_Directions for this task_: Gather all lines in the data that hold the string "aluminum".

Dataset entries:
┄┄┄┄┄┄┄┄┄┄┄┄┄┄┄┄┄┄┄┄
# Neural-network predictions for real and hypothetical materials

melt-quenched amorphous tungsten silicon titanium gallium oxide (Si/(W+Si+Ti+Ga) = 0.15, Ti/(W+Si+Ti+Ga) = 0.14, Ga/(W+Si+Ti+Ga) = 0.05)
functional: ML-r²SCAN+rVV10
remark: a learned potential made the glass
E-modulus: 42 GPa

a-W–Al–Si (58 at.% W, 21 at.% Al and 21 at.% Si)
functional: ML-r2SCAN meta-GGA
remark: a learned potential made the glass; the modulus is about 15% above a fully relaxed glass's
E-modulus: 209 GPa

melt-quenched amorphous HfB (atomic ratio Hf:B = 30:70)
functional: ML-r2SCAN meta-GGA
remark: a learned potential made the glass; the modulus is about 15% above a fully relaxed glass's
E-modulus: 247 GPa

melt-quenched amorphous aluminum silicon niobium oxide (Si/(Al+Si+Nb) = 0.21, Nb/(Al+Si+Nb) = 0.2)
functional: ML-r²SCAN+rVV10
remark: a learned potential made the glass
E-modulus: 110 GPa

melt-quenched amorphous Zn–As–Te (9 at.% Zn, 19 at.% As and 72 at.% Te)
functional: ML-r²SCAN+rVV10
remark: a learned potential made the glass
E-modulus: 21 GPa

melt-quenched amorphous SiBZrON (32.3 at.% Si, 3.8 at.% B, 1.9 at.% Zr, 37.8 at.% O and 24.2 at.% N)
functional: ML-r²SCAN+rVV10
remark: a learned potential made the glass
E-modulus: 124 GPa

a-Co–W–B (63 at.% Co, 5 at.% W and 32 at.% B)
functional: ML-r2SCAN meta-GGA
remark: a learned potential made the glass; the modulus is about 15% above a fully relaxed glass's
E-modulus: 217 GPa

melt-quenched amorphous SiZrYON (21.7 at.% Si, 11.8 at.% Zr, 5.9 at.% Y, 30.3 at.% O and 30.3 at.% N)
functional: ML-r²SCAN+rVV10
remark: a learned potential made the glass
E-modulus: 139 GPa

melt-quenched amorphous Ti–C–H (12 at.% Ti, 72 at.% C and 16 at.% H, ρ = 2.959 g/cm³)
functional: ML-r²SCAN+rVV10
remark: a learned potential made the glass
E-modulus: 494 GPa

melt-quenched amorphous Ti–Si–C–N (47 at.% Ti, 4 at.% Si, 31 at.% C and 18 at.% N, ρ = 2.803 g/cm³)
functional: ML-r²SCAN+rVV10
remark: a learned potential made the glass
E-modulus: 286 GPa

a-HfO2-SiO2-GeO2 (35 mol% SiO2 and 12 mol% GeO2, balance HfO2)
functional: ML-r²SCAN+rVV10
remark: a learned potential made the glass
E-modulus: 97 GPa

melt-quenched amorphous aluminum niobium hafnium oxide (Nb/(Al+Nb+Hf) = 0.31, Hf/(Al+Nb+Hf) = 0.24)
functional: ML-r²SCAN+rVV10
remark: a learned potential made the glass
E-modulus: 125 GPa

melt-quenched amorphous zinc tin aluminum oxide (Sn/(Zn+Sn+Al) = 0.28, Al/(Zn+Sn+Al) = 0.13)
functional: ML-r²SCAN+rVV10
remark: a learned potential made the glass
E-modulus: 112 GPa

melt-quenched amorphous silicon zirconium sodium aluminum oxide (Zr/(Si+Zr+Na+Al) = 0.16, Na/(Si+Zr+Na+Al) = 0.12, Al/(Si+Zr+Na+Al) = 0.1)
functional: ML-r²SCAN+rVV10
remark: a learned potential made the glass
E-modulus: 68 GPa

melt-quenched amorphous Te–Se (51 at.% Te and 49 at.% Se)
functional: ML-r²SCAN+rVV10
remark: a learned potential made the glass
E-modulus: 17 GPa

amorphous Zn54Zr46 oxide
functional: ML-r²SCAN+rVV10
remark: a learned potential made the glass
E-modulus: 114 GPa

amorphous In73Hf22Ga5 oxide
functional: ML-r²SCAN+rVV10
remark: a learned potential made the glass
E-modulus: 115 GPa

amorphous Ge15As28Se57
functional: ML-r²SCAN+rVV10
remark: a learned potential made the glass
E-modulus: 16 GPa

melt-quenched amorphous Ge–Sb–Te–S (21 at.% Ge, 27 at.% Sb, 28 at.% Te and 24 at.% S)
functional: ML-r²SCAN+rVV10
remark: a learned potential made the glass
E-modulus: 24 GPa

melt-quenched amorphous HfAlON (33.2 at.% Hf, 7.8 at.% Al, 20.6 at.% O and 38.3 at.% N)
functional: ML-r²SCAN+rVV10
remark: a learned potential made the glass
E-modulus: 171 GPa

melt-quenched amorphous B–P (14 at.% B and 86 at.% P)
functional: ML-r2SCAN meta-GGA
remark: a learned potential made the glass; the modulus is about 15% above a fully relaxed glass's
E-modulus: 56 GPa

melt-quenched amorphous silicon lanthanum hafnium oxide (La/(Si+La+Hf) = 0.26, Hf/(Si+La+Hf) = 0.25)
functional: ML-r²SCAN+rVV10
remark: a learned potential made the glass
E-modulus: 84 GPa

amorphous Fe43Ir37B20 oxide
functional: ML-r²SCAN+rVV10
remark: a learned potential made the glass
E-modulus: 82 GPa

melt-quenched amorphous SiLiON (30.6 at.% Si, 14.4 at.% Li, 28.6 at.% O and 26.4 at.% N)
functional: ML-r²SCAN+rVV10
remark: a learned potential made the glass
E-modulus: 132 GPa

melt-quenched amorphous zinc lanthanum oxide (La/(Zn+La) = 0.5)
functional: ML-r²SCAN+rVV10
remark: a learned potential made the glass
E-modulus: 79 GPa

melt-quenched amorphous Ge–Sb–Se (16 at.% Ge, 29 at.% Sb and 55 at.% Se)
functional: ML-r²SCAN+rVV10
remark: a learned potential made the glass
E-modulus: 20 GPa

melt-quenched amorphous SiScON (28.6 at.% Si, 8.1 at.% Sc, 51.3 at.% O and 12 at.% N)
functional: ML-r²SCAN+rVV10
remark: a learned potential made the glass
E-modulus: 99 GPa

melt-quenched amorphous tungsten lanthanum oxide (La/(W+La) = 0.23)
functional: ML-r²SCAN+rVV10
remark: a learned potential made the glass
E-modulus: 39 GPa

amorphous Sc49H51 at 1.873 g/cm³
functional: ML-r²SCAN+rVV10
remark: a learned potential made the glass
E-modulus: 72 GPa

melt-quenched amorphous hafnium barium zirconium silicon oxide (Ba/(Hf+Ba+Zr+Si) = 0.23, Zr/(Hf+Ba+Zr+Si) = 0.1, Si/(Hf+Ba+Zr+Si) = 0.08)
functional: ML-r²SCAN+rVV10
remark: a learned potential made the glass
E-modulus: 95 GPa

melt-quenched amorphous YSe (atomic ratio Y:Se = 60:40)
functional: ML-r²SCAN+rVV10
remark: a learned potential made the glass
E-modulus: 61 GPa

a-Ni–Pt–B (66 at.% Ni, 6 at.% Pt and 28 at.% B)
functional: ML-r2SCAN meta-GGA
remark: a learned potential made the glass; the modulus is about 15% above a fully relaxed glass's
E-modulus: 142 GPa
┄┄┄┄┄┄┄┄┄┄┄┄┄┄┄┄┄┄┄┄
_Exercise result_:
melt-quenched amorphous aluminum silicon niobium oxide (Si/(Al+Si+Nb) = 0.21, Nb/(Al+Si+Nb) = 0.2)
melt-quenched amorphous aluminum niobium hafnium oxide (Nb/(Al+Nb+Hf) = 0.31, Hf/(Al+Nb+Hf) = 0.24)
melt-quenched amorphous zinc tin aluminum oxide (Sn/(Zn+Sn+Al) = 0.28, Al/(Zn+Sn+Al) = 0.13)
melt-quenched amorphous silicon zirconium sodium aluminum oxide (Zr/(Si+Zr+Na+Al) = 0.16, Na/(Si+Zr+Na+Al) = 0.12, Al/(Si+Zr+Na+Al) = 0.1)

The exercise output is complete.